WHAT TO WORK ON => Would you please transcribe, exactly as written, the lines of the entries below starting at the one that holds "[PBE] LaFePtSi2 (I-4m2), (100)" and ending at the one that holds "[PBEsol] ZnTi4As4Se (001)", both included?

SUPPLIED RECORDS Start Marker

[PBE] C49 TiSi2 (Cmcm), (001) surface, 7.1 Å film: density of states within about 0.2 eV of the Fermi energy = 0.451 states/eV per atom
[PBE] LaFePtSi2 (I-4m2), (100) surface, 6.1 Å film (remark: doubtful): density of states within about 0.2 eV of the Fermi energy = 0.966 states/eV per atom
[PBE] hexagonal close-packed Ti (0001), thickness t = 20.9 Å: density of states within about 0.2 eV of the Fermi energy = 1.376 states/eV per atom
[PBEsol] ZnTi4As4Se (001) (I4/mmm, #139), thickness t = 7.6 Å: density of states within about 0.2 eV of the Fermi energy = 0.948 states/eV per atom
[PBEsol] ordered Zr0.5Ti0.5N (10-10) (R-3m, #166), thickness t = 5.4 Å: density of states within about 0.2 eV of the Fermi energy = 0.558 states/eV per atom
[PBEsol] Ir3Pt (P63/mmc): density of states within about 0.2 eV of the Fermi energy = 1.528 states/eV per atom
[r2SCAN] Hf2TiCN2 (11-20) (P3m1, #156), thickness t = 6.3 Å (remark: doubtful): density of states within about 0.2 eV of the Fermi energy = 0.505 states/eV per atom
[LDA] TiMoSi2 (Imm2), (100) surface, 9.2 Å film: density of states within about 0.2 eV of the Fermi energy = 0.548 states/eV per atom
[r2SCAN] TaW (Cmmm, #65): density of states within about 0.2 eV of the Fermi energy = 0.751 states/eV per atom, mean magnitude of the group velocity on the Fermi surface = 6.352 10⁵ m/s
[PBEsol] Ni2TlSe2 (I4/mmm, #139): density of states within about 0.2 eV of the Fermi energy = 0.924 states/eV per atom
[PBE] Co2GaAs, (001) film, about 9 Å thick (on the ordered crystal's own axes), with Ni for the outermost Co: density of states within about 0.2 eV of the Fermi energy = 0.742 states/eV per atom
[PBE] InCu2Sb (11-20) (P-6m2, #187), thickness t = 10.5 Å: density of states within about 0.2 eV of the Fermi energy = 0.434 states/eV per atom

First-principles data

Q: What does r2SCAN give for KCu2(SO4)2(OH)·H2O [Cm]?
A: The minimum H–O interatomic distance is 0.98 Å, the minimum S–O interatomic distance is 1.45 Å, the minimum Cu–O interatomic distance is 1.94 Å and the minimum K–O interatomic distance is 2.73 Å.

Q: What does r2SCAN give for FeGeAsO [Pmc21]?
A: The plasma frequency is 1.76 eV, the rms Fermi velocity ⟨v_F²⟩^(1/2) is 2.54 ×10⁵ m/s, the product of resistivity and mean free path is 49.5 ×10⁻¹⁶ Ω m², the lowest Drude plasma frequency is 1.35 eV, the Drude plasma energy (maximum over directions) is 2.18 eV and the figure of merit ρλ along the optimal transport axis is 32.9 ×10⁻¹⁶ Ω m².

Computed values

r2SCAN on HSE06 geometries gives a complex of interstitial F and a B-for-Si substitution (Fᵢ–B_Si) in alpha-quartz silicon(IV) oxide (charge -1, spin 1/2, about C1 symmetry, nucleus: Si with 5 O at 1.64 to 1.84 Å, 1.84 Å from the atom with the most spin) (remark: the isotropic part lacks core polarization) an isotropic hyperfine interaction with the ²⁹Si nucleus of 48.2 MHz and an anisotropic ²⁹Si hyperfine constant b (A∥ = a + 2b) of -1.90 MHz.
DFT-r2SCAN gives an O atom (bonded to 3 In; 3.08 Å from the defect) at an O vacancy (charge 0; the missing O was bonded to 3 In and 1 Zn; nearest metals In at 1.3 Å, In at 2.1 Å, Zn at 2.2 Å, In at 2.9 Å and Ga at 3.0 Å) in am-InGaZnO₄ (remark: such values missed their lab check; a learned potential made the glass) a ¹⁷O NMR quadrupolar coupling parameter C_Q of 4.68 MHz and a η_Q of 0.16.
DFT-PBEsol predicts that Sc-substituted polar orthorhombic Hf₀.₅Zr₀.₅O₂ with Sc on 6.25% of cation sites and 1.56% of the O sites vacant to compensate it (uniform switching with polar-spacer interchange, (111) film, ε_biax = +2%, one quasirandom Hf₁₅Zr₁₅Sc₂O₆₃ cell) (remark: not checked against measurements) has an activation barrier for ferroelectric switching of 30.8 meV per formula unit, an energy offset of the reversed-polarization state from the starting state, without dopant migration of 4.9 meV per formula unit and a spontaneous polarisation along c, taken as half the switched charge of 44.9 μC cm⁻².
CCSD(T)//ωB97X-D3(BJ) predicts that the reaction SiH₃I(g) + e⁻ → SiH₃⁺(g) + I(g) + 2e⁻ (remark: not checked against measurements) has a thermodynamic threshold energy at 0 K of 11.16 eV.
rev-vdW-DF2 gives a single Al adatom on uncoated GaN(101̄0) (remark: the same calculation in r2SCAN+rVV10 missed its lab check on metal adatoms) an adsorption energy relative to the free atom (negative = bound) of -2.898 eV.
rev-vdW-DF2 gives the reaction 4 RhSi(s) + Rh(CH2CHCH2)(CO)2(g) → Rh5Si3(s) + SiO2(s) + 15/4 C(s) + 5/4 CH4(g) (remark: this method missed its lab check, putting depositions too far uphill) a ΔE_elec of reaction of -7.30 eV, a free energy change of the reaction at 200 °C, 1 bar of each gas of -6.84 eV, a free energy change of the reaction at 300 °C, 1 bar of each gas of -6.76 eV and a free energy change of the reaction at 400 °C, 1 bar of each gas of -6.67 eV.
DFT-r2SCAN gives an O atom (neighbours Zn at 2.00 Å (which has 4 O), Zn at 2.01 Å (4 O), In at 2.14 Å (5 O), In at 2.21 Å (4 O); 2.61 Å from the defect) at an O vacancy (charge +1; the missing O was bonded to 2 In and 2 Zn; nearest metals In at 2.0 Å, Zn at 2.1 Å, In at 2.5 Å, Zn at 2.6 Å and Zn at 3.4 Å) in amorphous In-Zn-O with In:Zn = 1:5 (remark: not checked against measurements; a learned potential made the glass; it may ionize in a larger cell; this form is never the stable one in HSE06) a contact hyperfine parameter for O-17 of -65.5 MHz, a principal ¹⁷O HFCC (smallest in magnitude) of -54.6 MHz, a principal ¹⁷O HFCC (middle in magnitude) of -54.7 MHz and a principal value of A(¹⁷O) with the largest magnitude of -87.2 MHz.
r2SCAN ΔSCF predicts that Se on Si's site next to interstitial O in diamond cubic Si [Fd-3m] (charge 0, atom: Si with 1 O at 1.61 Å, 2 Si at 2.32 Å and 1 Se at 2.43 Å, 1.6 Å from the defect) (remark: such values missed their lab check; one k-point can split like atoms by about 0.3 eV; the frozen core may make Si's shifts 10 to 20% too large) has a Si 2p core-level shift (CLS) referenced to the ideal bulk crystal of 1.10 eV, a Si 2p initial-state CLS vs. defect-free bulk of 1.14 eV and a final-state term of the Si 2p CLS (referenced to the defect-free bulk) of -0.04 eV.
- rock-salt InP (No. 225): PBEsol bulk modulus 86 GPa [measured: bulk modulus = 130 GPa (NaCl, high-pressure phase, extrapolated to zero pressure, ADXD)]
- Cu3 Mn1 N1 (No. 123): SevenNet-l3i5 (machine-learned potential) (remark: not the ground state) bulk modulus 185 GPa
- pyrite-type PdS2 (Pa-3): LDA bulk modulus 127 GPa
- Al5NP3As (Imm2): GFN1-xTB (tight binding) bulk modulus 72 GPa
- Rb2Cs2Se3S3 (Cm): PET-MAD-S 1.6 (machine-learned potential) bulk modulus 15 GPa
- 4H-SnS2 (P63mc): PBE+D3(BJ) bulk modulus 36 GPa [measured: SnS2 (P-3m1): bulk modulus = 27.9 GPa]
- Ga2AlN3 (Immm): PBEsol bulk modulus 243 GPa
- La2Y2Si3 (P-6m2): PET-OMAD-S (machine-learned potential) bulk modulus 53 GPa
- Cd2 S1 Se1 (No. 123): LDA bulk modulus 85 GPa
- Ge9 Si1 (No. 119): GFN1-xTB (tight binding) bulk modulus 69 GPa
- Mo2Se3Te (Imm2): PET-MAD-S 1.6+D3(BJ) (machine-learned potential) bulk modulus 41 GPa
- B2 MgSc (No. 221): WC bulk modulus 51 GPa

SUPPLIED RECORDS End Marker

SOLUTION TO THE PROBLEM =>
[PBE] LaFePtSi2 (I-4m2), (100) surface, 6.1 Å film (remark: doubtful): density of states within about 0.2 eV of the Fermi energy = 0.966 states/eV per atom
[PBE] hexagonal close-packed Ti (0001), thickness t = 20.9 Å: density of states within about 0.2 eV of the Fermi energy = 1.376 states/eV per atom
[PBEsol] ZnTi4As4Se (001) (I4/mmm, #139), thickness t = 7.6 Å: density of states within about 0.2 eV of the Fermi energy = 0.948 states/eV per atom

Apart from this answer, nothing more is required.